## About this exercise
Please return the lines of the data below, word for word, from the first line through the line containing "400 °C -0.5".

## Exercise inputs
* Mg-doped InP (F-43m, 6.25% of In sites substituted, 1.2×10²¹ cm⁻³), ordered doping with neutral centers, lattice parameters constrained to undoped r2SCAN+rVV10 values, excluding spin-orbit coupling: HSE06 on r²SCAN geometries (remark: not checked against measurements) number of free holes contributed by each dopant atom 1, computed undoped host band gap 1.389 eV
* free-standing (001) slab of monoclinic (P21/c) ZrO2 with 6 cation layers, H2O coverage of 3 per 27 Å² on each side: r²SCAN+rVV10 (remark: this method missed its lab check) E_surf (mean of both faces, relative to the crystal and free H2O at 0 K) -0.5 J/m2, average adsorption energy E_ads per H2O molecule, referenced to the clean slab (negative if favourable) -1.312 eV
* wurtzite GaN alloyed with Lu at 33.3% of the cation sites, (0001) epitaxial film, +1% biaxial strain, alloy modeled by one Ga32Lu16N48 SQS: LDA (remark: not checked against measurements) kt² 14.8 %
* reaction cyclo[CH2CH2CH2CH2CH2CH2]* → cyclo[CH2CH2CH2CH2CH2CH]* + H* on Si-terminated hexagonal MoSi2(10-11): harmonic transition-state theory on RPBE//rev-vdW-DF2 (remark: the reactant is unbound in this method, so this means little) base-10 logarithm of the forward reaction rate constant in s⁻¹ at 200 °C -5.8, base-10 logarithm of the forward reaction rate constant in s⁻¹ at 300 °C -2.7, base-10 logarithm of the forward reaction rate constant in s⁻¹ at 400 °C -0.5
* Zr2Al2O7 in the amorphous state, reaction Al-O + NH3 → Al-NH2 + H-O of one molecule with one Al-O bond, attack at Al with 6 O nearest neighbors, breaking a typical 1.85 Å bond to O, which has 2 Al and 1 Zr neighbors and bond angles of 111° and 114° with that bond: PBE0-D3(BJ) on r²SCAN+rVV10 geometries (remark: not checked against measurements; a learned potential made the glass; other bonds change too; the search is unsure in glasses with a metal) energy of the pre-reaction complex relative to the gas-phase molecule and the bare glass 2.15 eV
* hexagonal rhenium (No. 194), substitutional Mo dopant: r²SCAN (remark: not checked against measurements) heat of solution of Mo from bulk molybdenum 0.59 eV
* h-BN (P63/mmc), Na on B's site: DD-RSH-CAM (remark: a charge may not be stable) trap level Et − Ev (0/+) 1.35 eV, trap depth Ec − Et (0/+) 5.38 eV, trap level Et − Ev (−/0) 3.54 eV, trap depth Ec − Et (−/0) 3.19 eV, trap level Et − Ev (2−/−) 4.14 eV, trap depth Ec − Et (2−/−) 2.59 eV
* the gas-phase ligand exchange SnCl4 + AlI3 → SnCl3I + AlClI2: ωB97M-V//ωB97X-D3(BJ) (remark: not checked against measurements) ΔH_rxn at 298 K -33.3 kJ mol⁻¹, reaction Gibbs energy ΔrG at 100 °C and 1 bar -41.1 kJ mol⁻¹, reaction Gibbs energy ΔrG at 200 °C and 1 bar -43.2 kJ mol⁻¹, reaction Gibbs energy ΔrG at 300 °C and 1 bar -45.3 kJ mol⁻¹, reaction Gibbs energy ΔrG at 400 °C and 1 bar -47.4 kJ mol⁻¹
* rhombohedral indium gallium zinc oxide (No. 160), Cr dopant on a Zn site, ordered cell, 1 × 10²⁰ defects per cm³, each with charge +2 and 2 unpaired electrons, no phonon scattering by free carriers: HSE06 (partly with r²SCAN force constants) + T-matrix and Boltzmann transport (remark: the same calculation in r2SCAN missed its lab check on dopants that give free carriers; the defect's scattering is probably a little low; leaves out scattering by the defect's spin or reorientation; the real, disordered material conducts heat much less well) mean phonon scattering rate at 0.5 THz due solely to defect-induced IFC changes 0.028 ns⁻¹, mean phonon scattering rate at 1 THz due solely to defect-induced IFC changes 0.48 ns⁻¹, mean phonon scattering rate at 1.5 THz due solely to defect-induced IFC changes 3.3 ns⁻¹, mean phonon scattering rate at 2 THz due solely to defect-induced IFC changes 23 ns⁻¹, mean phonon scattering rate at 3 THz due solely to defect-induced IFC changes 56 ns⁻¹, mean phonon scattering rate at 4 THz due solely to defect-induced IFC changes 57 ns⁻¹
* Al(N(CH3)2)(acac)_ads → Al(N(CH3)2)_ads + acac_ads on an IrAl(110) slab with a mixed Al/Ir surface layer, acac: acetylacetonate: rev-vdW-DF2 (remark: this method puts whole depositions too far uphill) surface reaction energy ΔE, each adsorbate in its own cell 1.07 eV
* zincblende zinc selenide, Sn dopant on a Zn site: DD-RSH-CAM (remark: a charge may not be stable) FWHM at 300 K of the luminescence from hole capture by a centre of charge +1 0.40 eV
* AB-type thermal ALD cycle (A = RuH2(PF3)4, B = SiH2I2) for RuSi on the Ru/Si termination of CsCl-type RuSi(110), doses: 10 Pa for 2 s then 100 Pa for 10 s, with 5 s purges: a mean-field microkinetic model on RPBE//rev-vdW-DF2 (worse than guessing on published processes) (remark: this model missed its lab check; growth from the precursor alone may be false; some by-products' volatility is assumed; no growth of RuSi; that may be false, as this functional puts deposition too far uphill) net GPC (Ru, 400 °C) 0.00 atoms/nm², net GPC (Si, 400 °C) 0.00 atoms/nm²
* Si substituting for Ni at the coincidence interface of NiAl(110) with bcc Ta(110), substituting on the most open Ni site, one solute atom per 0.70 nm², matched at 2:3 surface cells, rotated by 0°, Ta strained by 0.1% and 0.1%: r²SCAN (remark: not checked against measurements; an idealized interface, with no sites tried inside the Ta; an atom of the other material was displaced; the solute relaxes over 1 Å off that site) energy change on moving the solute from a substitutional site in bulk NiAl to the segregation site -1.66 eV
* a-Si3N4 with 4.3 NH2/nm² and 4.3 NH/nm², reaction NH2* + imidazole → N2C3H3* + NH3, supercell area of 1.16 nm²: rev-vdW-DF2//r²SCAN+rVV10 (remark: not checked against measurements; its edge-sharing tetrahedra may be unusually reactive; one patch of a glass that a learned potential made; other bonds change too; the slab has a lower form) reaction energy from the separated reactants to the adsorbed products -0.54 eV, overall energy change of reaction from isolated reactants to isolated products -0.39 eV, desorption energy of the gaseous by-product 0.15 eV
* α-In2Se3-structured Ga2S3 single layer, at -4% biaxial strain, in a form with sixfold metals and the middle anion centred (AbCaB), on the polar form's lattice: r²SCAN (remark: not checked against measurements) energy relative to the polar form 301.43 meV per 5-atom cell
* tetragonal (P42/nmc) HfO2 with Ti on 6.25% of the cation sites, clamped to the polar phase's (111) plane at -1% biaxial strain, in its own lowest orientation, one quasi-random Hf30Ti2O64 cell: LDA (remark: the same calculation in r2SCAN+rVV10 missed its lab check; the tetragonal cell is distorted, and is tetragonal only on average) relative energy (polar Pca2_1 film = 0) 46.7 meV per formula unit
* one silver adatom on free-standing graphene bearing a Stone-Wales defect, at the saddle point for penetration through the sheet: r²SCAN+rVV10 (remark: the atom heals the defect) magnitude of z relative to the sheet midplane 0.20 Å, Bader charge of Ag 0.62 e, Ag magnetic moment (Hirshfeld) 0.01 μ_B, total magnetic moment 1 μ_B, shortest Ag–C distance d_min 1.93 Å, energy required to deform the sheet 8.06 eV
* loss of one H atom from adsorbed HCOOH to the Rh(111) surface, leaving COOH* and H*, at a chlorine precoverage of 6.0 atoms per nm², A = 1.01 nm²: harmonic transition-state theory on RPBE//rev-vdW-DF2 (remark: the reactant is unbound in this method, so this means little) base-10 logarithm of the forward reaction rate constant in s⁻¹ at 200 °C 5.8, base-10 logarithm of the forward reaction rate constant in s⁻¹ at 300 °C 6.9, base-10 logarithm of the forward reaction rate constant in s⁻¹ at 400 °C 7.6
* Ge(SiH3)(OH)2-SiH3 + HO2⁻ reaction in aqueous solution (Ge–Si bond oxidation, SiGe cluster model), without extra explicit H₂O, c(etchant) = 1 mol/L, stepwise oxidation route: ωB97M-V/C-PCM//B3LYP-D4 (remark: this method missed its lab check; no saddle was found, so a constrained structure stands in for it; with so few waters the separated reactants lie too high, so the etchant seems too reactive) G_rel(TS2) at 25 °C (Ge–Si bond rupture, isolated reactants = 0) -56.5 kJ mol⁻¹
* cubic gallium phosphide (No. 216), interstitial copper atom at a (110)-oriented antiphase boundary, with an in-plane translation away from the ideal structure, q = +1: PBEsol on rescaled r²SCAN geometries (VASP) (remark: not checked against measurements) ΔE_seg, most favourable site in the fault, negative values favouring segregation 0.029 eV, segregation energy at the lowest-energy site near the fault (negative = bound) -0.023 eV
* bixbyite In2O3 (Ia-3), interstitial Zn, charge +2, no free-carrier scattering, 1e20 defects/cm³: PBEsol (partly with r²SCAN force constants) + T-matrix and Boltzmann transport (remark: the same calculation in r2SCAN missed its lab check on dopants that give free carriers; the defect's scattering is probably a little low) mean phonon scattering rate at 0.5 THz due solely to defect-induced IFC changes 0.18 ns⁻¹, mean phonon scattering rate at 1 THz due solely to defect-induced IFC changes 3.7 ns⁻¹, mean phonon scattering rate at 1.5 THz due solely to defect-induced IFC changes 30 ns⁻¹, mean phonon scattering rate at 2 THz due solely to defect-induced IFC changes 100 ns⁻¹, mean phonon scattering rate at 3 THz due solely to defect-induced IFC changes 120 ns⁻¹, mean phonon scattering rate at 4 THz due solely to defect-induced IFC changes 110 ns⁻¹
* amorphous HfO2 surface bearing 6.7 OH groups per nm², reaction O-[C3H9Si]* + HfCp2Cl2 → O-Hf(C5H5)2Cl* + [C3H9Si]Cl (HfCp2Cl2 = dichlorobis(cyclopentadienyl)hafnium) at a full inhibitor layer of (dimethylamino)trimethylsilane (bound by SiMe3(NMe2) + H* → SiC3H9* + C2H7N; 2.5 per nm²), less one molecule per cell,, A = 1.19 nm², P = 10 Pa: transition-state theory on HSE06-D3(BJ)//r²SCAN+rVV10 (remark: not checked against measurements; one patch of a glass that a learned potential made; with estimated vibrations) log10 of the net turnover frequency in s⁻¹ at 150 °C, neglecting competing reactions -22.1, log10 of the net turnover frequency in s⁻¹ at 250 °C, neglecting competing reactions -17.1, log10 of the net turnover frequency in s⁻¹ at 350 °C, neglecting competing reactions -14.4
* a-Ga-Zn-O (cation ratio Ga:Zn = 1:2), Zn atom (bonded to 4 O; 2.56 Å from the defect) at interstitial H (charge +1; as a hydroxyl; nearest metals Ga at 2.4 Å, Zn at 2.5 Å, Zn at 2.5 Å, Zn at 2.6 Å and Zn at 2.8 Å): r²SCAN (remark: not checked against measurements; a learned potential made the glass; includes a lasting rearrangement of the glass; without the cell's charged background, about 0.2 eV higher per unit of positive charge; with the core hole its sign may differ) initial-state Zn 1s core-level binding energy shift relative to the Zn average in the defect-free film 0.00 eV, Zn 1s binding energy shift without final-state effects, relative to the same atom in the absence of the defect 0.18 eV
* the reaction SiH3OH* → SiH2OH* + H* on Ru(0001): r²SCAN+rVV10//rev-vdW-DF2 (remark: the same calculation in rev-vdW-DF2 missed its lab check; it probably has a faster way to split; no saddle was found on the path; a reactant or product has no intact minimum) maximum energy along the proposed reaction path, relative to the gas-phase reactant -3.18 eV
* zeta-niobium pentoxide, Hf dopant on a Nb site, μi = μi(pure element) for every species: rev-vdW-DF2 with HSE06 band edges (remark: not checked against measurements) E_form (EF at midgap) -0.74 eV, favored charge state for the Fermi level at the gap center -1 e
* gaseous As(OMe), name: methoxoarsenic: ωB97M-V//ωB97X-D3(BJ) As 4p weight in the excess-electron MO of the relaxed anion 94 %, r_rms (added-electron orbital, anion at its optimized geometry) 1.9 Å
* aqueous conversion of [Ba(C2H3O2)(H2O)7]⁺ (distorted dodecahedral, singlet, ligand bound by 1 carboxyl O) to [Ba(C2H3O2)(H2O)5]⁺ (pentagonal bipyramidal, singlet, ligand bound by 2 carboxyl O), balanced by liquid water; ligand, in any protonation state: acetate: ωB97M-V/SMD//B3LYP-D4 with no outer waters (remark: not checked against measurements) ΔG⦵ at 25 °C -5.1 kJ mol⁻¹
* elementary reaction Ti(CH3C(CH2)CH3)(CH3)Cl2* → Ti(CH3)Cl2* + CH3C(CH2)CH3* on the Al termination of Al3Ti(110): harmonic transition-state theory on optB88-vdW//rev-vdW-DF2 (remark: the same calculation in rev-vdW-DF2 missed its lab check on barriers; the saddle is mainly another motion than the bond's breaking) base-10 logarithm of the forward reaction rate constant in s⁻¹ at 200 °C 4.6, base-10 logarithm of the forward reaction rate constant in s⁻¹ at 300 °C 6.0, base-10 logarithm of the forward reaction rate constant in s⁻¹ at 400 °C 7.0, log10 of the reverse rate coefficient in s⁻¹ per surface site at 300 °C, for unit coverages of the reacting species 4.9
* Mg-doped wurtzite Al0.67Sc0.33N with 12.5% cation substitution and compensating N vacancies on 4.17% of N sites, 0 GPa, Al26Sc16Mg6N46 quasirandom supercell, single configuration: r²SCAN (remark: the same calculation in r2SCAN+rVV10 missed its lab check) εxx^∞ (x ⊥ c) 5.03, optical dielectric constant along the c-axis 5.40
* bare (110) face of molybdenum, bis(ethylbenzene)molybdenum adsorbed on a full inhibitor layer of trimethoxy(propyl)silane (bound by Si(nPr)(OMe)3 → SiC5H13O2* + CH2O* + ½ H2; 2.0 per nm²), supercell area of 1.54 nm²: optB88-vdW//r²SCAN+rVV10 (remark: not checked against measurements) molecular adsorption energy (negative if bound) -1.10 eV
* splitting of surface-bound MoN(CO)3 into surface-bound Mo(CO)3 and one nitrogen adatom on the (001) face of beta-Mo2N terminated by molybdenum and nitrogen: RPBE//rev-vdW-DF2 (remark: this method puts whole depositions too far uphill) surface reaction energy ΔE, each adsorbate in its own cell 0.04 eV
* the gas-phase reaction W(vinyl)Cl5 → WCl5 + vinyl: a collision-limit estimate on r²SCAN-D4//PBE0-D3(BJ) (remark: not checked against measurements; spin-orbit coupling is treated only roughly) upper-bound log10 k(p→∞) at 200 °C, with k in s⁻¹ 3.2, upper-bound log10 k(p→∞) at 300 °C, with k in s⁻¹ 5.9, upper-bound log10 k(p→∞) at 400 °C, with k in s⁻¹ 7.8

## Solution
* Mg-doped InP (F-43m, 6.25% of In sites substituted, 1.2×10²¹ cm⁻³), ordered doping with neutral centers, lattice parameters constrained to undoped r2SCAN+rVV10 values, excluding spin-orbit coupling: HSE06 on r²SCAN geometries (remark: not checked against measurements) number of free holes contributed by each dopant atom 1, computed undoped host band gap 1.389 eV
* free-standing (001) slab of monoclinic (P21/c) ZrO2 with 6 cation layers, H2O coverage of 3 per 27 Å² on each side: r²SCAN+rVV10 (remark: this method missed its lab check) E_surf (mean of both faces, relative to the crystal and free H2O at 0 K) -0.5 J/m2, average adsorption energy E_ads per H2O molecule, referenced to the clean slab (negative if favourable) -1.312 eV
* wurtzite GaN alloyed with Lu at 33.3% of the cation sites, (0001) epitaxial film, +1% biaxial strain, alloy modeled by one Ga32Lu16N48 SQS: LDA (remark: not checked against measurements) kt² 14.8 %
* reaction cyclo[CH2CH2CH2CH2CH2CH2]* → cyclo[CH2CH2CH2CH2CH2CH]* + H* on Si-terminated hexagonal MoSi2(10-11): harmonic transition-state theory on RPBE//rev-vdW-DF2 (remark: the reactant is unbound in this method, so this means little) base-10 logarithm of the forward reaction rate constant in s⁻¹ at 200 °C -5.8, base-10 logarithm of the forward reaction rate constant in s⁻¹ at 300 °C -2.7, base-10 logarithm of the forward reaction rate constant in s⁻¹ at 400 °C -0.5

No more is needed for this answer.